What to do
From the entries below, copy out every line with "structures" in it.

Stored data
Ta -2.851 7.944 4.044
Ta 4.595 7.959 4.026
Si -5.222 9.045 4.006
Si 2.213 9.048 4.015
Ta 0.885 1.532 4.077
Si -1.53 2.649 4.11
Si -8.097 6.441 4.11
Ta 9.387 6.441 4.077
Si -1.53 10.233 4.11
Ta 0.885 11.35 4.077
N 0 0 5.376
Ta -3.749 2.165 5.376
Ta 3.749 2.165 5.376
Ta -7.407 4.276 5.376
Ta 0 4.329 5.376
Ta 7.407 4.276 5.376
N -3.719 6.441 5.386
N 3.719 6.441 5.366
Ta 0 8.553 5.376
Si 1.53 2.649 6.641
Si 8.097 6.441 6.641
Si 1.53 10.233 6.641
Ta -0.885 1.532 6.675
Si -2.213 3.834 6.737
Si 5.222 3.837 6.746
Ta -4.595 4.922 6.726
Ta 2.851 4.938 6.708
Ta -9.387 6.441 6.675
Si -6.729 6.441 6.737
Ta -1.965 6.441 6.726
Si 0.712 6.441 6.746
Ta 5.455 6.441 6.708
Ta 2.851 7.944 6.708
Ta -4.595 7.959 6.726
Si -2.213 9.048 6.737
Si 5.222 9.045 6.746
Ta -0.885 11.35 6.675
N 0 0 7.943
Ta -3.709 2.148 8.067
Ta -7.441 4.303 8.067
Ta -0.006 4.286 8.067
N -3.719 6.441 8.064
N 3.719 6.441 8.065
Ta -7.441 8.579 8.067
Ta -0.006 8.596 8.067
Ta -3.709 10.734 8.067
Ta 0.955 1.654 9.099
Ta 9.246 6.441 9.099
Ta 0.955 11.228 9.099
Si -5.226 3.83 9.397
Si 2.236 3.873 9.431
Ta -2.84 4.919 9.401
Ta 4.592 4.928 9.405
Ta -5.476 6.441 9.401
Si -0.703 6.441 9.397
Ta 1.972 6.441 9.405
Si 6.684 6.441 9.431
Ta -2.84 7.963 9.401
Ta 4.592 7.954 9.405
Si 2.236 9.009 9.431
Si -5.226 9.052 9.397
Si -1.488 2.577 9.5
Si -8.18 6.441 9.5
Si -1.488 10.305 9.5
N -3.719 6.441 10.742

Ge in place of one Ta atom (GeN12Si36Ta59), relaxed in r2SCAN:
108
Lattice="0 0 10.7518 11.1561 6.441 0 -11.1561 6.441 0" pbc="T T T"
Ta -3.684 2.167 0
Ta 3.684 2.167 0
Ge 0 4.294 0
Ta 7.437 4.294 0.011
N -3.728 6.446 0
N 3.728 6.446 0
Ta 0 8.547 0
N 0 12.872 0
Si 5.224 3.83 1.349
Ta -4.607 4.937 1.338
Ta -9.409 6.424 1.338
Si -6.737 6.446 1.326
Ta 5.472 6.443 1.346
Si 8.142 6.443 1.349
Ta -4.597 7.959 1.346
Ta 2.86 7.963 1.338
Si -2.21 9.05 1.349
Si 5.232 9.053 1.326
Si 1.505 10.265 1.326
Ta -0.875 11.362 1.346
Ta -0.877 1.502 1.35
Si 1.521 2.584 1.38
Si -2.242 3.832 1.38
Ta 2.856 4.93 1.35
Ta -1.979 6.45 1.35
Si 0.72 6.466 1.38
Ta 0 4.294 2.542
Ta -7.437 4.294 2.68

Relaxed structures from a DFT study of N on Al's site in AlN (P63mc)

They can include metastable forms and reference structures, such as a clean host or a free molecule. Learned potentials proposed many of the starting structures, and made any amorphous part.

A periodic cell (Al79N81), relaxed in HSE06:
160
Lattice="-12.4285 0 0 6.2142 -5.3817 9.9579 -1.5536 13.4542 0" pbc="T T T"
Al -12.422 1.68 0.03
Al -9.255 1.759 0.037
Al -6.186 1.818 0.003
Al -3.102 1.786 -0.001
Al -1.533 4.445 0
Al -10.863 4.459 0.003
Al -4.655 4.483 0.002
Al -3.115 7.144 0
Al -12.437 7.166 -0.001
Al -10.974 9.921 0.031
Al -7.797 9.887 0.005
Al -9.338 12.636 0.043
Al -6.249 12.564 0
N -11.658 13.001 0.296
N -10.717 -0.806 1.627
N -7.721 -0.877 1.928
N -4.654 -0.89 1.907
N -1.563 -0.882 1.875
N -9.278 1.826 1.921
N -6.195 1.809 1.906
N -3.1 1.799 1.903
N 0.018 1.775 1.91
N -10.868 4.482 1.902
N -7.758 4.496 1.896
N -4.654 4.488 1.902
N -1.545 4.473 1.902
N -9.329 7.187 1.894
N -6.216 7.178 1.896
N -3.107 7.166 1.902
N -0.002 7.172 1.899
N -1.55 9.848 1.876
N -10.884 9.889 1.911
N -7.769 9.873 1.905
N -4.662 9.865 1.892
Al -1.525 11.676 2.267
Al -10.829 0.946 2.477
Al -7.737 0.914 2.516
Al -4.649 0.901 2.498
Al -1.554 0.892 2.488
Al -9.306 3.612 2.5
Al -6.205 3.601 2.499
Al -3.106 3.59 2.498
Al 0.007 3.584 2.489
Al -10.878 6.28 2.487
Al -7.772 6.289 2.482
Al -4.663 6.281 2.491
Al -1.555 6.273 2.49
Al -9.321 8.977 2.489
Al -6.213 8.971 2.484
Al -3.108 8.969 2.476
Al -0.008 8.967 2.482
Al -10.811 11.674 2.481
Al -7.741 11.659 2.508
Al -4.651 11.658 2.478
N 0.05 -1.763 4.253
N -9.315 -1.779 4.366
N -6.2 -1.804 4.412
N -3.095 -1.8 4.386
N -7.752 0.9 4.407
N -4.654 0.897 4.4
N -1.553 0.903 4.386
N 1.567 0.891 4.362
N -9.323 3.59 4.393
N -6.209 3.596 4.401
N -3.116 3.596 4.404
N -0.003 3.586 4.389
N -7.781 6.278 4.375
N -4.668 6.285 4.392
N -1.563 6.28 4.393
N 1.544 6.279 4.385
N -9.316 8.976 4.391
N -6.213 8.965 4.387
N -3.104 8.976 4.384
N 0.007 8.97 4.377
Al -1.524 -0.903 4.929
Al -1.541 9.895 4.92
Al -7.751 -0.897 4.986
Al -4.644 -0.9 4.988
Al 1.561 -0.895 4.965
Al -9.311 1.797 4.981
Al -6.202 1.802 4.993
Al -3.105 1.8 4.988
Al 0.004 1.792 4.97
Al -7.772 4.49 4.988
Al -4.665 4.503 5.002
Al -1.557 4.488 4.986
Al 1.551 4.487 4.982
Al -9.33 7.174 4.981
Al -6.234 7.168 4.971
Al -3.117 7.181 4.984
Al -0.008 7.178 4.977
Al -7.755 9.853 4.999
Al -4.662 9.859 4.981
Al 1.556 9.869 4.968
N 0.005 -3.568 6.834
N -1.545 -0.906 6.849
N -6.186 -3.623 6.922
N -3.123 -3.612 6.896
N 3.112 -3.585 6.867
N -7.751 -0.916 6.887
N -4.652 -0.905 6.889
N 1.559 -0.9 6.861
N -6.21 1.793 6.889
N -3.113 1.808 6.892
N 0 1.79 6.87
N 3.106 1.778 6.874
N -7.781 4.467 6.87
N -4.679 4.524 6.925
N -1.568 4.49 6.888
N 1.54 4.48 6.879
N -9.348 7.174 6.865
N -6.261 7.151 6.86
N -3.143 7.179 6.897
N -0.025 7.18 6.875
Al -6.196 -1.822 7.482
Al -3.098 -1.81 7.465
Al 0.005 -1.79 7.461
Al 3.112 -1.799 7.468
Al -7.765 0.886 7.47
Al -4.661 0.892 7.476
Al -1.558 0.894 7.456
Al 1.552 0.893 7.467
Al -6.235 3.592 7.478
Al -3.127 3.609 7.484
Al -0.014 3.588 7.47
Al 3.096 3.58 7.472
Al -7.809 6.258 7.537
Al -4.731 6.331 7.491
Al -1.579 6.287 7.477
Al 1.534 6.277 7.471
Al -6.203 8.885 7.491
Al -3.089 8.983 7.455
Al -0.003 8.976 7.451
Al 3.102 8.951 7.47
N -1.5 -4.45 9.349
N 4.478 6.174 9.343
N 1.556 -4.476 9.358
N 4.65 -4.502 9.366
N -6.178 -1.881 9.386
N -3.1 -1.826 9.369
N 0.005 -1.78 9.36
N 3.111 -1.801 9.367
N -4.667 0.88 9.374
N -1.576 0.906 9.36
N 1.538 0.883 9.364
N 4.665 0.862 9.37
N 3.063 3.527 9.364
N -6.239 3.577 9.372
N -0.038 3.587 9.369
N -3.173 3.651 9.386
N -1.611 6.3 9.378
N 1.476 6.272 9.364
N -4.562 -4.698 9.473
N -4.804 6.466 9.472
Al 1.537 4.478 9.943
Al 4.61 4.479 9.921
Al 3.077 7.136 9.919
Al -1.556 -0.893 9.954
Al -3.132 1.819 9.952
Al -0.012 1.794 9.952

A periodic cell (Al79N81, charge +2), relaxed in HSE06:
160
Lattice="-12.4285 0 0 6.2142 -5.3817 9.9579 -1.5536 13.4542 0" pbc="T T T"
Al -12.469 1.743 0.024
Al -9.28 1.746 0.024
Al -6.198 1.81 0.004
Al -3.124 1.805 0.004
Al -10.873 4.465 0.007
Al -4.658 4.498 0.002
Al -1.549 4.465 0.001
Al -12.427 7.146 0.004
Al -6.219 7.179 0
Al -10.936 9.854 0.027
Al -7.778 9.873 0.005
Al -4.652 9.869 0.003
Al -1.492 9.853 0.026
N -12.428 12.557 0.011
Al -9.335 12.616 0.023
Al -3.094 12.614 0.023
N -12.428 12.556 1.556
N -7.767 -0.888 1.893
N -4.661 -0.898 1.893
N -1.555 -0.889 1.893
N -9.313 1.787 1.894
N -6.212 1.797 1.902
N -3.109 1.795 1.901
N -0.008 1.785 1.894
N -10.874 4.477 1.904
N -7.771 4.479 1.895
N -4.66 4.486 1.9
N -1.552 4.478 1.9
N -9.327 7.179 1.896
N -6.216 7.176 1.903
N -3.1 7.179 1.896
N 0 7.168 1.903
N -10.883 9.861 1.898
N -7.773 9.869 1.9
N -4.655 9.867 1.899
N -1.545 9.861 1.897
Al -10.875 0.928 2.427
Al -10.847 11.645 2.425
Al -1.582 11.645 2.425
Al -7.753 0.905 2.506
Al -4.661 0.898 2.494
Al -1.569 0.905 2.507
Al -9.318 3.594 2.495
Al -6.212 3.595 2.495
Al -3.111 3.591 2.496
Al -0.002 3.593 2.494
Al -10.873 6.274 2.495
Al -7.774 6.276 2.478
Al -4.656 6.279 2.48
Al -1.555 6.273 2.496
Al 0 8.949 2.505
Al -9.315 8.962 2.494
Al -6.215 8.973 2.481
Al -3.113 8.962 2.495
Al -7.76 11.657 2.491
Al -4.669 11.656 2.491
N -9.346 -1.779 4.32
N 0.023 -1.778 4.32
N 1.555 0.87 4.321
N -6.218 -1.798 4.391
N -3.104 -1.798 4.391
N -7.766 0.896 4.391
N -4.661 0.895 4.392
N -1.558 0.897 4.392
N -9.319 3.583 4.395
N -6.215 3.593 4.403
N -3.112 3.59 4.4
N 0.002 3.581 4.389
N -7.776 6.275 4.382
N -4.654 6.28 4.384
N -1.556 6.278 4.401
N 1.556 6.278 4.401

Response
Relaxed structures from a DFT study of N on Al's site in AlN (P63mc)
They can include metastable forms and reference structures, such as a clean host or a free molecule. Learned potentials proposed many of the starting structures, and made any amorphous part.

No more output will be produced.